→ Your instructions: Copy each line of the following data that contains "below".

→ Data excerpts:
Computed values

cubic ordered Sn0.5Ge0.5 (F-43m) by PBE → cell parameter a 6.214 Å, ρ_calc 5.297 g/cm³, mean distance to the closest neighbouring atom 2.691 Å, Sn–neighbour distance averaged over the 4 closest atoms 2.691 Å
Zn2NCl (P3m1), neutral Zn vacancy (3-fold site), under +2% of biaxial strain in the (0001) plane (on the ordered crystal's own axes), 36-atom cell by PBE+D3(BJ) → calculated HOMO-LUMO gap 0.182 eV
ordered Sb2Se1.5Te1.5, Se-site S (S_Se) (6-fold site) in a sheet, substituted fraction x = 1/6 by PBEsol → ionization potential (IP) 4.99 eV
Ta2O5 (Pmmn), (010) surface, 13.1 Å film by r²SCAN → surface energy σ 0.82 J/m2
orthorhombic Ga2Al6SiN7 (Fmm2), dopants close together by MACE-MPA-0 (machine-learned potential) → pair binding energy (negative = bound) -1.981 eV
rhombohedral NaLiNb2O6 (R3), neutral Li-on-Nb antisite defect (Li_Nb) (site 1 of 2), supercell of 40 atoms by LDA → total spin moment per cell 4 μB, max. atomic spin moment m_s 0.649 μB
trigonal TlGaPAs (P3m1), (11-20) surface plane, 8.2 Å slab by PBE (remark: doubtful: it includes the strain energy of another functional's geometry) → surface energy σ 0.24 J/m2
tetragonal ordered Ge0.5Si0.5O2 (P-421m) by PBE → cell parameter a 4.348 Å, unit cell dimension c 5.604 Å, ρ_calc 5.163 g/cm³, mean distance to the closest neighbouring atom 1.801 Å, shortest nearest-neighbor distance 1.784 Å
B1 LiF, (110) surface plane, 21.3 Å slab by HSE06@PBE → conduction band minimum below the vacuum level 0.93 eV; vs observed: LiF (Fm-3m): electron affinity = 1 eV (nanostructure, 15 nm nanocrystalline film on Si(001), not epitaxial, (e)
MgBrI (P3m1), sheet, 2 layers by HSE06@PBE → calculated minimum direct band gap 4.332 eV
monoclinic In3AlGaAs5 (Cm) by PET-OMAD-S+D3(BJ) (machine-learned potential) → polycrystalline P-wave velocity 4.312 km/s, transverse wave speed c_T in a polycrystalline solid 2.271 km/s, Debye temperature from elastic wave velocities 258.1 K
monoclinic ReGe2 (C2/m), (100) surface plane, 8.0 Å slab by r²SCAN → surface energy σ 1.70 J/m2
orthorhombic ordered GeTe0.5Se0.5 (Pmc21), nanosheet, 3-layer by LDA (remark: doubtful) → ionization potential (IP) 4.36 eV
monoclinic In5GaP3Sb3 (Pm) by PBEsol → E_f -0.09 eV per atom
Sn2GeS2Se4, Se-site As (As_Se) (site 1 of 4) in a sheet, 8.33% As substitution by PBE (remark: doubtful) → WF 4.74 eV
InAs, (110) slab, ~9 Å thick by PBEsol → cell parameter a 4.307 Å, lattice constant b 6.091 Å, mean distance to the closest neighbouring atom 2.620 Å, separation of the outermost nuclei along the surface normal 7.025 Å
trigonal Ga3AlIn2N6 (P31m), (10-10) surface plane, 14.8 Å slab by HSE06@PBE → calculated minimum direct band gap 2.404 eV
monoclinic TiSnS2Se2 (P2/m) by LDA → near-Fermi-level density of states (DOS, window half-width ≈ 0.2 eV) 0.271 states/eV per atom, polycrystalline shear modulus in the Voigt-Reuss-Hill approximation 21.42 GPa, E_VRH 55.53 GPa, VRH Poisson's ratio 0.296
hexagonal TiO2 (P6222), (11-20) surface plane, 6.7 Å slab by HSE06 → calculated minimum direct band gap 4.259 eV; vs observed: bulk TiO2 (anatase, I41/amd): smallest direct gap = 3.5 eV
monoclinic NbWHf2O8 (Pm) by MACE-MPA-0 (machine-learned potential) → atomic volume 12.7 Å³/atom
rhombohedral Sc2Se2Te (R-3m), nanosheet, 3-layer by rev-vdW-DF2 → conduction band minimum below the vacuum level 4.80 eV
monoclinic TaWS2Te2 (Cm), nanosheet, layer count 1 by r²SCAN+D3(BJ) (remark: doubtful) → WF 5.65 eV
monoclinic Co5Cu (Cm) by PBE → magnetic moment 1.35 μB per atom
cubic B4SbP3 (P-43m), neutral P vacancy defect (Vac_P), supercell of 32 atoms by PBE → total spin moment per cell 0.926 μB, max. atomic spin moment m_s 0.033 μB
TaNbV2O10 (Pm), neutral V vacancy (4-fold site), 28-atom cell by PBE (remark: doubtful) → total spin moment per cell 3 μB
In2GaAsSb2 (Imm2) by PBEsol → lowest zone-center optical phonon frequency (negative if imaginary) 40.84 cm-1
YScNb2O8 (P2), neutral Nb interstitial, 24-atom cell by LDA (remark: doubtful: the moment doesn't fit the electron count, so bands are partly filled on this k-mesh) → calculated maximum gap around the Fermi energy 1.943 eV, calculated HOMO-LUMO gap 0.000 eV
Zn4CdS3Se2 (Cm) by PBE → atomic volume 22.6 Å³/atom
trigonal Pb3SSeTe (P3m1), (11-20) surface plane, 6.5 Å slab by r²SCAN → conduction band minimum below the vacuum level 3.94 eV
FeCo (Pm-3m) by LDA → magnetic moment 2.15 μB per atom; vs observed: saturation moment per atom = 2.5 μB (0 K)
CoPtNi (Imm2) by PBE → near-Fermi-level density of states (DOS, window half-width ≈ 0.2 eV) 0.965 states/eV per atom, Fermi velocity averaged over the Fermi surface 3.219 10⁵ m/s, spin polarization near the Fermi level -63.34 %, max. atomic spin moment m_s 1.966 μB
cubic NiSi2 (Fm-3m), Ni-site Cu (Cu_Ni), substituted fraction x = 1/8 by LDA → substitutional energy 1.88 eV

→ Your response:
B1 LiF, (110) surface plane, 21.3 Å slab by HSE06@PBE → conduction band minimum below the vacuum level 0.93 eV; vs observed: LiF (Fm-3m): electron affinity = 1 eV (nanostructure, 15 nm nanocrystalline film on Si(001), not epitaxial, (e)
rhombohedral Sc2Se2Te (R-3m), nanosheet, 3-layer by rev-vdW-DF2 → conduction band minimum below the vacuum level 4.80 eV
trigonal Pb3SSeTe (P3m1), (11-20) surface plane, 6.5 Å slab by r²SCAN → conduction band minimum below the vacuum level 3.94 eV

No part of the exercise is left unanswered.